* _What the exercise asks_:
Exactly as written, copy the lines that run from the start of the data below to the line containing "Calculations on La2PTe", both ends included.

* _Listed entries_:
DFT results

* TiPdSi (titanium palladium silicide) (P-62m): LDA DOS within ~0.2 eV of E<sub>F</sub> 0.578 states/eV per atom
* HfPtS<sub>4</sub> (hafnium platinum sulfide) (P-3m1), (0001) in-plane biaxial strain of +2%: optB88-vdW softest optical mode frequency at q = 0 (negative if unstable) 37.75 cm⁻¹
* AlInSiS (Cc): r²SCAN max. Γ phonon freq. (computed cell) 468.5 cm⁻¹, mixing enthalpy with respect to I-42d Al<sub>2</sub>SiS and I-42d In<sub>2</sub>SiS -10.65 meV/atom
* Sr<sub>2</sub>Ag<sub>2</sub>PAs (P-6m2), P = 2 GPa: r²SCAN softest optical mode frequency at q = 0 (negative if unstable) 65.87 cm⁻¹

Calculated properties

| Formula | Space group | Method | Result |
|---|---|---|---|
| Li2Sc2Hf5N8 | P-3m1 | DFT (r2SCAN) | shear modulus 166 GPa; E 393 GPa |
| orthorhombic Ga2GeO5 | Pnnm | hybrid DFT (HSE06) | calculated band-gap energy 4.48 eV |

Calculated properties

Calculations on La2PTe [R3m] with r2SCAN+rVV10 yield a 5d orbital population per La atom (occupied states) of 2.0, a 4f orbital population per La atom (occupied states) of 0.2, a band center ε_4f − EF of occupied La states of -2.34 eV, a 3p orbital population per P atom (occupied states) of 3.7, a band center ε_3p − EF of occupied P states of -2.55 eV and a 5s orbital population per Te atom (occupied states) of 1.6.

With DFT-r2SCAN, we obtain for IrCoY2B2N2 [P-4m2] an unscreened Drude plasma energy of 3.05 eV, a lowest principal unscreened plasma frequency of 2.80 eV, a lowest plasmon energy of 15.52 eV, a solar absorptivity of the opaque material of 54 %, a daylight transmittance of a 10 nm film of 43 % and a spectral width of the indefinite-permittivity range of 0.00 eV.

With DFT-r2SCAN, we obtain for Ru2LaCaGe2 [P4mm] an average partial charge on calcium by Bader partitioning of 1.34 e, an average partial charge on lanthanum by Bader partitioning of 1.34 e, an average partial charge on ruthenium by Bader partitioning of -0.69 e and an average partial charge on germanium by Bader partitioning of -0.65 e.

With r2SCAN with spin–orbit coupling, we obtain for C15H13BrN2 [P-1] a valence-band spin splitting of 0.00 meV, a k-linear spin-splitting coefficient of the valence band of 0.00 eV Å, a SOC-induced conduction-band spin splitting of 0.00 meV and a SOC-induced spin-splitting parameter α (conduction band) of 0.00 eV Å.

With DFT-r2SCAN, we obtain for Co9CeSi4 [I4/mcm] a Ce-5d N(EF) per eV per Ce atom of 0.41, a Ce-4f N(EF) per eV per Ce atom of 1.05, a Co-3d N(EF) per eV per Co atom of 0.33 and a Si-3p N(EF) per eV per Si atom of 0.23.

With DFT-r2SCAN, we obtain for Cu2LiO3 [Pmmn] a CIE L* of 68, a CIELAB red-green coordinate a* of -1, a CIE 1976 b* coordinate of -4 and a C* of 4.

With DFT-r2SCAN, we obtain for PdCu3Zn6 [P21/m] a maximum ρλ over the transport axes of 11.3 ×10⁻¹⁶ Ω m².

With r2SCAN+U, we obtain for CaFeCmHfO6 [F-43m] an atomic volume of 12.6 A^3/atom.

* _Answer to this task_:
DFT results

* TiPdSi (titanium palladium silicide) (P-62m): LDA DOS within ~0.2 eV of E<sub>F</sub> 0.578 states/eV per atom
* HfPtS<sub>4</sub> (hafnium platinum sulfide) (P-3m1), (0001) in-plane biaxial strain of +2%: optB88-vdW softest optical mode frequency at q = 0 (negative if unstable) 37.75 cm⁻¹
* AlInSiS (Cc): r²SCAN max. Γ phonon freq. (computed cell) 468.5 cm⁻¹, mixing enthalpy with respect to I-42d Al<sub>2</sub>SiS and I-42d In<sub>2</sub>SiS -10.65 meV/atom
* Sr<sub>2</sub>Ag<sub>2</sub>PAs (P-6m2), P = 2 GPa: r²SCAN softest optical mode frequency at q = 0 (negative if unstable) 65.87 cm⁻¹

Calculated properties

| Formula | Space group | Method | Result |
|---|---|---|---|
| Li2Sc2Hf5N8 | P-3m1 | DFT (r2SCAN) | shear modulus 166 GPa; E 393 GPa |
| orthorhombic Ga2GeO5 | Pnnm | hybrid DFT (HSE06) | calculated band-gap energy 4.48 eV |

Calculated properties

Calculations on La2PTe [R3m] with r2SCAN+rVV10 yield a 5d orbital population per La atom (occupied states) of 2.0, a 4f orbital population per La atom (occupied states) of 0.2, a band center ε_4f − EF of occupied La states of -2.34 eV, a 3p orbital population per P atom (occupied states) of 3.7, a band center ε_3p − EF of occupied P states of -2.55 eV and a 5s orbital population per Te atom (occupied states) of 1.6.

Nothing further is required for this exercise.